**Exercise brief**
Quote the entries below from the line with "Calculations on the LaInO₃–PbHf₀.₅Sn₀.₅O₃" through the line with "Calculations on the β-Al₀.₇₅In₀.₅Ga₀.₇₅O₃–β-Al₁.₂₅In₀.₅Ga₀.₂₅O₃", both ends included, and only those lines.

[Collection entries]

A fitted model's guesses for materials that may not exist (not first-principles results):

Calculations on the BaZrO₃–K₀.₅Ag₀.₅Nb₀.₇₅Sb₀.₂₅O₃ heterointerface, coherently strained to (001)-oriented LaScO₃ with an ML model of a dielectric-dependent hybrid+SOC (remark: this method failed a lab check) yield a barrier height for electrons going from BaZrO₃ to K₀.₅Ag₀.₅Nb₀.₇₅Sb₀.₂₅O₃ of -1.92 eV.
Calculations on the β-Al₀.₅In₀.₂₅Ga₁.₂₅O₃–β-Al₁.₅In₀.₂₅Ga₀.₂₅O₃ heterointerface, coherently strained to (010)-oriented β-Ga₂O₃ with an ML model of a dielectric-dependent hybrid+SOC (remark: this method failed a lab check) yield a barrier height for electrons going from β-Al₀.₅In₀.₂₅Ga₁.₂₅O₃ to β-Al₁.₅In₀.₂₅Ga₀.₂₅O₃ of 0.74 eV.
With an ML model of a dielectric-dependent hybrid+SOC, we obtain for the Sr₀.₅Ca₀.₅Zr₀.₇₅Ti₀.₂₅O₃–Ba₀.₅Pb₀.₅SnO₃ heterointerface, coherently strained to (001)-oriented SrHf₀.₇₅Ti₀.₂₅O₃ (remark: this method failed a lab check) a barrier height for electrons going from Sr₀.₅Ca₀.₅Zr₀.₇₅Ti₀.₂₅O₃ to Ba₀.₅Pb₀.₅SnO₃ of -1.35 eV.
With an ML model of a dielectric-dependent hybrid+SOC, we obtain for BiLuO3/BaZrO3 on Sr0.5Ca0.5SnO3(001) (remark: this method failed a lab check) a barrier height for electrons going from BiLuO₃ to BaZrO₃ of 0.24 eV.
With an ML model of a dielectric-dependent hybrid+SOC, we obtain for PbSnO3/PbTiO3 on NdGaO3(001) (remark: this method failed a lab check) a barrier height for electrons going from PbSnO₃ to PbTiO₃ of -0.25 eV.
Calculations on the NaTaO₃–Ba₀.₅Pb₀.₅Hf₀.₂₅Ti₀.₇₅O₃ heterointerface, coherently strained to (001)-oriented Ba₀.₅Pb₀.₅SnO₃ with an ML model of a dielectric-dependent hybrid+SOC (remark: this method failed a lab check) yield a barrier height for electrons going from NaTaO₃ to Ba₀.₅Pb₀.₅Hf₀.₂₅Ti₀.₇₅O₃ of -0.52 eV.
With an ML model of a dielectric-dependent hybrid+SOC, we obtain for the K₀.₅Na₀.₅NbO₃–Ba₀.₅Pb₀.₅Sn₀.₂₅Ti₀.₇₅O₃ heterointerface, coherently strained to (001)-oriented GdScO₃ (remark: this method failed a lab check) a barrier height for electrons going from K₀.₅Na₀.₅NbO₃ to Ba₀.₅Pb₀.₅Sn₀.₂₅Ti₀.₇₅O₃ of 0.34 eV.
Calculations on the β-(In₀.₂₅Ga₀.₇₅)₂O₃–β-AlIn₀.₂₅Ga₀.₇₅O₃ heterointerface, coherently strained to (010)-oriented β-Al₀.₇₅In₀.₅Ga₀.₇₅O₃ with an ML model of a dielectric-dependent hybrid+SOC (remark: this method failed a lab check) yield a barrier height for electrons going from β-In₀.₅Ga₁.₅O₃ to β-AlIn₀.₂₅Ga₀.₇₅O₃ of 1.02 eV.
Calculations on the β-(Al₀.₃₇₅Ga₀.₆₂₅)₂O₃–β-(Al₀.₇₅Ga₀.₂₅)₂O₃ heterointerface, coherently strained to (2̄01)-oriented β-Ga₂O₃ with an ML model of a dielectric-dependent hybrid+SOC (remark: this method failed a lab check) yield a barrier height for electrons going from β-Al₀.₇₅Ga₁.₂₅O₃ to β-Al₁.₅Ga₀.₅O₃ of 0.63 eV.
Calculations on the β-AlGaO₃–β-(Al₀.₃₇₅Ga₀.₆₂₅)₂O₃ heterointerface, coherently strained to (2̄01)-oriented β-Al₁.₂₅Ga₀.₇₅O₃ with an ML model of a dielectric-dependent hybrid+SOC (remark: this method failed a lab check) yield a barrier height for electrons going from β-AlGaO₃ to β-Al₀.₇₅Ga₁.₂₅O₃ of -0.27 eV.
With an ML model of a dielectric-dependent hybrid+SOC, we obtain for the NaTaO₃–LaInO₃ heterointerface, coherently strained to (001)-oriented LaInO₃ (remark: this method failed a lab check) a barrier height for electrons going from NaTaO₃ to LaInO₃ of 1.08 eV.
Calculations on the CaZr₀.₂₅Ti₀.₇₅O₃–NaSbO₃ heterointerface, coherently strained to (001)-oriented BaTiO₃ with an ML model of a dielectric-dependent hybrid+SOC (remark: this method failed a lab check) yield a barrier height for electrons going from CaZr₀.₂₅Ti₀.₇₅O₃ to NaSbO₃ of -1.75 eV.
Calculations on the LaInO₃–PbHf₀.₅Sn₀.₅O₃ heterointerface, coherently strained to (001)-oriented Ba₀.₅Pb₀.₅Sn₀.₅Ti₀.₅O₃ with an ML model of a dielectric-dependent hybrid+SOC (remark: this method failed a lab check) yield a barrier height for electrons going from LaInO₃ to PbHf₀.₅Sn₀.₅O₃ of -1.01 eV.
Calculations on the La₀.₅Bi₀.₅Al₀.₇₅In₀.₂₅O₃–LaAl₀.₅Y₀.₅O₃ heterointerface, coherently strained to (001)-oriented Ba₀.₅Pb₀.₅Zr₀.₅Ge₀.₅O₃ with an ML model of a dielectric-dependent hybrid+SOC (remark: this method failed a lab check) yield a barrier height for electrons going from La₀.₅Bi₀.₅Al₀.₇₅In₀.₂₅O₃ to LaAl₀.₅Y₀.₅O₃ of 2.15 eV.
Calculations on the β-Al₀.₇₅In₀.₅Ga₀.₇₅O₃–β-Al₁.₂₅In₀.₅Ga₀.₂₅O₃ heterointerface, coherently strained to (2̄01)-oriented β-Al₀.₂₅Ga₁.₇₅O₃ with an ML model of a dielectric-dependent hybrid+SOC (remark: this method failed a lab check) yield a barrier height for electrons going from β-Al₀.₇₅In₀.₅Ga₀.₇₅O₃ to β-Al₁.₂₅In₀.₅Ga₀.₂₅O₃ of 0.44 eV.
With an ML model of a dielectric-dependent hybrid+SOC, we obtain for the LaGaO₃–LaAl₀.₇₅Lu₀.₂₅O₃ heterointerface, coherently strained to (001)-oriented K₀.₅Ag₀.₅NbO₃ (remark: this method failed a lab check) a barrier height for electrons going from LaGaO₃ to LaAl₀.₇₅Lu₀.₂₅O₃ of 0.73 eV.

**Answer to this task**
Calculations on the LaInO₃–PbHf₀.₅Sn₀.₅O₃ heterointerface, coherently strained to (001)-oriented Ba₀.₅Pb₀.₅Sn₀.₅Ti₀.₅O₃ with an ML model of a dielectric-dependent hybrid+SOC (remark: this method failed a lab check) yield a barrier height for electrons going from LaInO₃ to PbHf₀.₅Sn₀.₅O₃ of -1.01 eV.
Calculations on the La₀.₅Bi₀.₅Al₀.₇₅In₀.₂₅O₃–LaAl₀.₅Y₀.₅O₃ heterointerface, coherently strained to (001)-oriented Ba₀.₅Pb₀.₅Zr₀.₅Ge₀.₅O₃ with an ML model of a dielectric-dependent hybrid+SOC (remark: this method failed a lab check) yield a barrier height for electrons going from La₀.₅Bi₀.₅Al₀.₇₅In₀.₂₅O₃ to LaAl₀.₅Y₀.₅O₃ of 2.15 eV.
Calculations on the β-Al₀.₇₅In₀.₅Ga₀.₇₅O₃–β-Al₁.₂₅In₀.₅Ga₀.₂₅O₃ heterointerface, coherently strained to (2̄01)-oriented β-Al₀.₂₅Ga₁.₇₅O₃ with an ML model of a dielectric-dependent hybrid+SOC (remark: this method failed a lab check) yield a barrier height for electrons going from β-Al₀.₇₅In₀.₅Ga₀.₇₅O₃ to β-Al₁.₂₅In₀.₅Ga₀.₂₅O₃ of 0.44 eV.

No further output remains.